## [The task]
Pull out of the data below the stretch of lines bounded by the one containing "Si 1.958 6.911 11.734" and the one containing "Si 5.9 2.038 13.893", both bounds included, unchanged.
"""
Relaxed structures from a DFT study of these cases:
- B in place of one Ru atom 0.2 Å below the Ru/Si-terminated CsCl-type RuSi(110) surface
- B in place of one Ru atom 2.2 Å below the Ru/Si-terminated CsCl-type RuSi(110) surface
- B in place of one Ru atom 4.2 Å below the Ru/Si-terminated CsCl-type RuSi(110) surface

They can include metastable forms, forms that only their symmetry keeps from distorting, and reference structures, such as a clean host or a free molecule. Many lattices were held, and may come from another functional. Learned potentials proposed many of the starting structures, and made any amorphous part.

A slab (1 B, 35 Ru and 36 Si atoms), relaxed in rev-vdW-DF2 with the first 24 atoms held:
72
Lattice="8.7915 0 0 -2.9305 8.2887 0 0 0 23.9" pbc="T T F"
Ru 4.396 0 5.5
Si 1.954 0.691 5.5
Ru -0.488 1.381 5.5
Si 5.861 2.072 5.5
Ru 3.419 2.763 5.5
Si 0.977 3.454 5.5
Ru -1.465 4.144 5.5
Si 4.884 4.835 5.5
Ru 2.442 5.526 5.5
Si 0 6.216 5.5
Ru -2.442 6.907 5.5
Si 3.907 7.598 5.5
Si 0 0 7.572
Ru 6.349 0.691 7.572
Si 3.907 1.381 7.572
Ru 1.465 2.072 7.572
Si -0.977 2.763 7.572
Ru 5.373 3.454 7.572
Si 2.93 4.144 7.572
Ru 0.488 4.835 7.572
Si -1.954 5.526 7.572
Ru 4.396 6.216 7.572
Si 1.954 6.907 7.572
Ru -0.489 7.598 7.572
Si 1.958 0.698 9.646
Ru -0.489 1.385 9.629
Si 5.86 2.066 9.645
Ru 3.432 2.764 9.625
Si 0.978 3.451 9.639
Ru 7.312 4.144 9.638
Si 4.882 4.829 9.65
Ru 2.441 5.523 9.636
Ru -2.429 6.914 9.648
Si 3.905 7.596 9.645
Ru 1.454 8.278 9.632
Si 0.003 6.21 9.652
Ru 6.341 0.685 11.684
Si 3.916 1.37 11.718
Ru 1.491 2.074 11.668
Si -0.977 2.778 11.713
Ru 5.348 3.445 11.729
Si 2.91 4.137 11.71
Ru 0.466 4.834 11.698
Si 6.828 5.527 11.728
Ru 4.396 6.214 11.704
Si 1.958 6.911 11.734
Ru -0.461 7.614 11.747
Si 5.853 8.285 11.71
Ru -0.467 1.461 13.661
Ru 2.432 5.479 13.72
Ru 6.338 6.923 13.734
Si 1.794 0.674 13.808
Ru 3.377 2.698 13.795
Ru 7.303 4.172 13.761
Si 4.884 4.763 13.843
Si 0.01 6.182 13.815
Si 3.943 7.57 13.841
Ru 1.572 8.284 13.814
Si 5.9 2.038 13.893
Si 0.996 3.396 13.944
B 3.144 1.186 15.214
Ru 6.674 0.665 15.825
Si -0.887 2.796 15.825
Ru 5.384 3.351 15.822
Ru 0.512 4.841 15.788
Ru 4.405 6.12 15.754
Ru -0.435 7.55 15.753
Si 2.926 4.133 15.864
Si 2.068 6.916 15.963
Si 6.836 5.429 16.053
Si -2.807 7.982 16.077
Si 4.523 1.159 16.706

A slab (1 B, 35 Ru and 36 Si atoms), relaxed in rev-vdW-DF2 with the first 24 atoms held:
72
Lattice="8.7915 0 0 -2.9305 8.2887 0 0 0 23.9" pbc="T T F"
Ru 4.396 0 5.5
Si 1.954 0.691 5.5
Ru -0.488 1.381 5.5
Si 5.861 2.072 5.5
Ru 3.419 2.763 5.5
Si 0.977 3.454 5.5
Ru -1.465 4.144 5.5
Si 4.884 4.835 5.5
Ru 2.442 5.526 5.5
Si 0 6.216 5.5
Ru -2.442 6.907 5.5
Si 3.907 7.598 5.5
Si 0 0 7.572
Ru 6.349 0.691 7.572
Si 3.907 1.381 7.572
Ru 1.465 2.072 7.572
Si -0.977 2.763 7.572
Ru 5.373 3.454 7.572
Si 2.93 4.144 7.572
Ru 0.488 4.835 7.572
Si -1.954 5.526 7.572
Ru 4.396 6.216 7.572
Si 1.954 6.907 7.572
Ru -0.489 7.598 7.572
Si 1.953 0.696 9.65
Ru 8.3 1.372 9.625
Si 5.868 2.066 9.641
Ru 3.422 2.768 9.624
Si 0.978 3.452 9.639
Ru 7.325 4.144 9.617
Si 4.885 4.828 9.644
Ru 2.442 5.532 9.634
Ru 4.39 0 9.652
Si 0.001 6.209 9.653
Ru -2.432 6.905 9.651
Si 3.911 7.594 9.65
Ru 6.375 0.693 11.717
Si 3.93 1.385 11.71
Ru 1.465 2.065 11.665
Si -0.964 2.774 11.69
Ru 5.384 3.448 11.685
Si 2.908 4.142 11.717
Ru 0.464 4.832 11.689
Si 6.834 5.529 11.737
Ru 4.384 6.203 11.712
Si 1.956 6.909 11.733
Si -2.919 8.278 11.726
Ru -0.486 7.609 11.76
Ru -0.4 1.385 13.743
Ru 3.385 2.812 13.682
Ru 7.321 4.104 13.747
Ru 2.367 5.533 13.732
Ru 4.446 0.036 13.778
Si 2.096 0.789 13.834
Si 5.922 2.002 13.85
Si 4.912 4.781 13.826
Si -0.015 6.178 13.836
Ru 6.299 6.855 13.791
Si 1.012 3.387 13.949
Si 3.91 7.503 13.868
B 0.65 0.371 15.21
Ru 6.581 0.556 15.819
Ru 5.302 3.276 15.763
Ru 0.427 4.788 15.801
Ru 4.285 6.011 15.789
Ru -0.513 7.58 15.756
Si 7.76 2.764 15.877
Si 2.836 4.002 15.851
Si 1.935 6.854 15.936
Si 6.765 5.409 15.962
Si 4.151 1.091 16.098
Si 5.706 7.661 16.794

A slab (1 B, 35 Ru and 36 Si atoms), relaxed in rev-vdW-DF2 with the first 24 atoms held:
72
Lattice="8.7915 0 0 -2.9305 8.2887 0 0 0 23.9" pbc="T T F"
Ru 4.396 0 5.5
Si 1.954 0.691 5.5
Ru -0.488 1.381 5.5
Si 5.861 2.072 5.5
Ru 3.419 2.763 5.5
Si 0.977 3.454 5.5
Ru -1.465 4.144 5.5
Si 4.884 4.835 5.5
Ru 2.442 5.526 5.5
Si 0 6.216 5.5
Ru -2.442 6.907 5.5
Si 3.907 7.598 5.5
Si 0 0 7.572
Ru 6.349 0.691 7.572
Si 3.907 1.381 7.572
Ru 1.465 2.072 7.572
Si -0.977 2.763 7.572
Ru 5.373 3.454 7.572
Si 2.93 4.144 7.572
Ru 0.488 4.835 7.572
Si -1.954 5.526 7.572
Ru 4.396 6.216 7.572
Si 1.954 6.907 7.572
Ru -0.489 7.598 7.572
Ru 4.406 0 9.637
Si 1.961 0.686 9.639
Ru -0.471 1.393 9.649
Si 5.872 2.073 9.633
Ru 3.413 2.756 9.634
Si 0.975 3.452 9.633
Ru 7.322 4.147 9.612
Si 4.885 4.838 9.636
Ru 2.444 5.525 9.629
Si -0.012 6.215 9.635
Ru 6.333 6.902 9.649
Si 3.908 7.589 9.643
Si -0.002 0.013 11.691
Ru 6.377 0.707 11.704
Si 3.905 1.387 11.722
Ru 1.494 2.092 11.744
Ru 5.389 3.474 11.678
Si 2.94 4.156 11.735
Ru 0.46 4.833 11.668
Ru 4.347 6.212 11.731
Si 1.94 6.912 11.713
Ru -0.497 7.604 11.692
Si -0.999 2.837 11.772
Si -1.926 5.449 11.828
Ru 4.399 0.006 13.716
Ru 6.306 6.974 13.694
Si 2.004 0.666 13.816
Ru -0.483 1.452 13.761
Si 5.892 2.003 13.777
Ru 3.547 2.826 13.79
Si 1.009 3.391 13.795
Si 5.118 4.785 13.794
Ru 2.29 5.488 13.778
Si -0.124 6.079 13.783
Si 3.875 7.522 13.812
B -1.141 3.256 14.652
Ru 5.864 3.446 15.69
Ru 0.127 4.556 15.698
Ru 4.362 6.071 15.707
Ru -0.457 7.486 15.718
Ru 6.392 0.593 15.756
Ru 1.597 2.007 15.77
Si 4.011 1.376 15.898
Si 2.784 4.165 15.854
Si 1.953 6.904 15.921
Si -2.894 8.189 15.918
Si 6.736 5.733 16.084
Si -0.749 2.259 16.585

A slab (1 B, 35 Ru and 36 Si atoms), relaxed in rev-vdW-DF2 with the first 24 atoms held:
72
Lattice="8.7915 0 0 -2.9305 8.2887 0 0 0 23.9" pbc="T T F"
Ru 4.396 0 5.5
Si 1.954 0.691 5.5
Ru -0.488 1.381 5.5
Si 5.861 2.072 5.5
Ru 3.419 2.763 5.5
Si 0.977 3.454 5.5
Ru -1.465 4.144 5.5
Si 4.884 4.835 5.5
Ru 2.442 5.526 5.5
Si 0 6.216 5.5
Ru -2.442 6.907 5.5
Si 3.907 7.598 5.5
Si 0 0 7.572
Ru 6.349 0.691 7.572
Si 3.907 1.381 7.572
Ru 1.465 2.072 7.572
Si -0.977 2.763 7.572
Ru 5.373 3.454 7.572
Si 2.93 4.144 7.572
Ru 0.488 4.835 7.572
Si -1.954 5.526 7.572
Ru 4.396 6.216 7.572
Si 1.954 6.907 7.572
Ru -0.489 7.598 7.572
Ru 4.394 0.015 9.611
Ru 8.293 1.392 9.639
Si 5.875 2.07 9.644
Ru 3.416 2.775 9.634
Si 0.977 3.458 9.633
Ru -1.459 4.161 9.646
Si 4.874 4.81 9.638
Ru 6.336 6.916 9.617
Si 3.916 7.594 9.639
Ru 2.439 5.537 9.657
Si -0.024 6.287 9.692
Si 1.981 0.607 9.769
Ru 6.33 0.629 11.718
Si 3.844 1.272 11.684
Ru 1.445 2.116 11.687
Si 7.818 2.715 11.73
Ru 5.4 3.415 11.718
Si 2.959 4.113 11.734
Ru 0.467 4.921 11.736
Si -1.926 5.518 11.666
Ru 4.434 6.179 11.73
Si 1.93 6.892 11.665
Si -2.813 8.248 11.685
B -0.262 6.935 12.514
Ru -2.228 6.836 13.643
Ru 1.332 8.095 13.645
Ru 8.336 1.249 13.718
Ru 3.45 2.631 13.719
Si 1.971 0.623 13.831
Si 5.866 1.959 13.81
Ru -1.4 4.02 13.776
Si 4.953 4.733 13.829
Ru 2.499 5.407 13.783
Si 3.947 7.498 13.799
Si 1.02 3.342 13.879
Si 0.105 5.932 14.193
Ru 6.299 0.541 15.704
Ru 4.536 6.146 15.721
Ru 1.491 1.929 15.785
Ru 5.411 3.333 15.758
Ru 0.594 4.62 15.947
Ru -0.458 7.493 15.87
Si 3.919 1.3 15.978
Si 7.829 2.585 15.97
Si 3.028 4.022 15.968
Si -1.889 5.373 16.033
Si 2.02 6.75 16.02
Si 5.87 8.228 15.962

A slab (1 B, 35 Ru and 36 Si atoms), relaxed in rev-vdW-DF2 with the first 24 atoms held:
72
Lattice="8.7915 0 0 -2.9305 8.2887 0 0 0 23.9" pbc="T T F"
Ru 4.396 0 5.5
Si 1.954 0.691 5.5
Ru -0.488 1.381 5.5
Si 5.861 2.072 5.5
Ru 3.419 2.763 5.5
Si 0.977 3.454 5.5
Ru -1.465 4.144 5.5
Si 4.884 4.835 5.5
Ru 2.442 5.526 5.5
Si 0 6.216 5.5
Ru -2.442 6.907 5.5
Si 3.907 7.598 5.5
Si 0 0 7.572
Ru 6.349 0.691 7.572
Si 3.907 1.381 7.572
Ru 1.465 2.072 7.572
Si -0.977 2.763 7.572
Ru 5.373 3.454 7.572
Si 2.93 4.144 7.572
Ru 0.488 4.835 7.572
Si -1.954 5.526 7.572
Ru 4.396 6.216 7.572
Si 1.954 6.907 7.572
Ru -0.489 7.598 7.572
Ru -0.482 1.391 9.615
Ru 3.427 2.767 9.63
Si 0.977 3.475 9.627
Ru -1.451 4.143 9.638
Ru 2.444 5.537 9.645
Ru 6.353 6.883 9.592
Si 3.866 7.583 9.62
Ru 4.377 0.013 9.67
Si 1.964 0.64 9.716
Si 5.864 2.096 9.658
Si 4.872 4.815 9.654
Si -0.033 6.311 9.79
Si 5.682 8.195 11.479
Ru 6.372 0.702 11.705
Ru 1.499 2.138 11.676
Si 7.811 2.771 11.734
Ru 5.391 3.46 11.716
Si 2.951 4.138 11.741
Ru 0.504 4.871 11.712
Si -1.893 5.603 11.723
Ru 4.409 6.21 11.714
Si 3.858 1.302 11.768
Si 1.819 6.957 11.753
B 1.179 0.31 12.717
Ru -1.404 4.151 13.734
Ru 2.505 5.518 13.742
Ru -0.441 1.417 13.794
Ru 3.494 2.789 13.764
Si 0.068 6.261 13.836
Ru -2.374 6.876 13.808
Ru 1.614 8.283 13.78
Si 5.934 2.099 13.868
Si 1.05 3.459 13.885
Si 4.948 4.85 13.85
Si 3.989 7.599 13.861
Si 2.299 0.76 14.162
Ru 6.469 0.719 15.828
Ru 5.436 3.473 15.8
Ru 0.536 4.852 15.788
Ru 4.459 6.239 15.799
Ru 1.559 2.116 15.89
Si -0.908 2.795 15.942
Ru -0.355 7.575 15.898
Si 0.104 0.013 16.013
Si 2.994 4.198 15.953
Si -1.891 5.549 15.978
Si 2.054 6.909 16.005
Si 4.035 1.399 16.118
"""
## [Response to the exercise]
Si 1.958 6.911 11.734
Ru -0.461 7.614 11.747
Si 5.853 8.285 11.71
Ru -0.467 1.461 13.661
Ru 2.432 5.479 13.72
Ru 6.338 6.923 13.734
Si 1.794 0.674 13.808
Ru 3.377 2.698 13.795
Ru 7.303 4.172 13.761
Si 4.884 4.763 13.843
Si 0.01 6.182 13.815
Si 3.943 7.57 13.841
Ru 1.572 8.284 13.814
Si 5.9 2.038 13.893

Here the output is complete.